> [Activity]
Output the full set of records exactly.

> [Entries provided]
Calculations on PtNi2Al3(010) surface (Cmmm) (12.3 Å slab) with PET-OMat-S (machine-learned potential) yield a surface energy of 1.54 J/m2.
Calculations on Nb(001) surface (Im-3m) (14.7 Å slab) with PBE (remark: doubtful: it includes the strain energy of another functional's geometry) yield a surface energy of 2.33 J/m2. Experiment gives Nb (Im-3m) a mean surface energy of 2.1 J/m² (high temperature, near melting point).
Calculations on the (100) surface of Ta2W2CN3 (Imm2) (4.4 Å film) with PET-OMat-S (machine-learned potential) yield a surface energy of 2.63 J/m2.
Calculations on hexagonal close-packed La(0001) surface (11.9 Å slab) with MACE-MPA-0 (machine-learned potential) yield a surface energy of 0.58 J/m2.
Calculations on the (100) surface of orthorhombic NiGe (Pnma) (10.7 Å film) with revPBE (remark: doubtful: it includes the strain energy of another functional's geometry) yield a surface energy of 1.49 J/m2.
With WC, we obtain for Cu3Au-type TiZn3(111) surface (8.9 Å slab) (remark: doubtful: it includes the strain energy of another functional's geometry) a surface energy of 1.59 J/m2.
Calculations on PtNi2Cu2Al5(11-20) surface (P3m1) (7.9 Å slab) with LDA yield a surface energy of 1.72 J/m2.
With r2SCAN, we obtain for VIr3(111) surface (Pm-3m) (4.4 Å slab) a surface energy of 2.62 J/m2.
Calculations on the (100) surface of CrNi3 (I4/mmm) (5.2 Å film) with PET-OMat-S (machine-learned potential) (remark: not the ground state) yield a surface energy of 2.61 J/m2.
Calculations on HgZnS2(10-10) surface (P63mc) (3.4 Å slab) with PET-OMat-S (machine-learned potential) yield a surface energy of 0.16 J/m2.
With PBE, we obtain for W3Ge2Si4(010) surface (Fmm2) (13.8 Å slab) (remark: doubtful: it includes the strain energy of another functional's geometry) a surface energy of 1.88 J/m2.
Calculations on Ag2CuSn(100) surface (Pmn21) (6.9 Å slab) with PBEsol yield a surface energy of 0.85 J/m2.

> [Reply to the task]
Calculations on PtNi2Al3(010) surface (Cmmm) (12.3 Å slab) with PET-OMat-S (machine-learned potential) yield a surface energy of 1.54 J/m2.
Calculations on Nb(001) surface (Im-3m) (14.7 Å slab) with PBE (remark: doubtful: it includes the strain energy of another functional's geometry) yield a surface energy of 2.33 J/m2. Experiment gives Nb (Im-3m) a mean surface energy of 2.1 J/m² (high temperature, near melting point).
Calculations on the (100) surface of Ta2W2CN3 (Imm2) (4.4 Å film) with PET-OMat-S (machine-learned potential) yield a surface energy of 2.63 J/m2.
Calculations on hexagonal close-packed La(0001) surface (11.9 Å slab) with MACE-MPA-0 (machine-learned potential) yield a surface energy of 0.58 J/m2.
Calculations on the (100) surface of orthorhombic NiGe (Pnma) (10.7 Å film) with revPBE (remark: doubtful: it includes the strain energy of another functional's geometry) yield a surface energy of 1.49 J/m2.
With WC, we obtain for Cu3Au-type TiZn3(111) surface (8.9 Å slab) (remark: doubtful: it includes the strain energy of another functional's geometry) a surface energy of 1.59 J/m2.
Calculations on PtNi2Cu2Al5(11-20) surface (P3m1) (7.9 Å slab) with LDA yield a surface energy of 1.72 J/m2.
With r2SCAN, we obtain for VIr3(111) surface (Pm-3m) (4.4 Å slab) a surface energy of 2.62 J/m2.
Calculations on the (100) surface of CrNi3 (I4/mmm) (5.2 Å film) with PET-OMat-S (machine-learned potential) (remark: not the ground state) yield a surface energy of 2.61 J/m2.
Calculations on HgZnS2(10-10) surface (P63mc) (3.4 Å slab) with PET-OMat-S (machine-learned potential) yield a surface energy of 0.16 J/m2.
With PBE, we obtain for W3Ge2Si4(010) surface (Fmm2) (13.8 Å slab) (remark: doubtful: it includes the strain energy of another functional's geometry) a surface energy of 1.88 J/m2.
Calculations on Ag2CuSn(100) surface (Pmn21) (6.9 Å slab) with PBEsol yield a surface energy of 0.85 J/m2.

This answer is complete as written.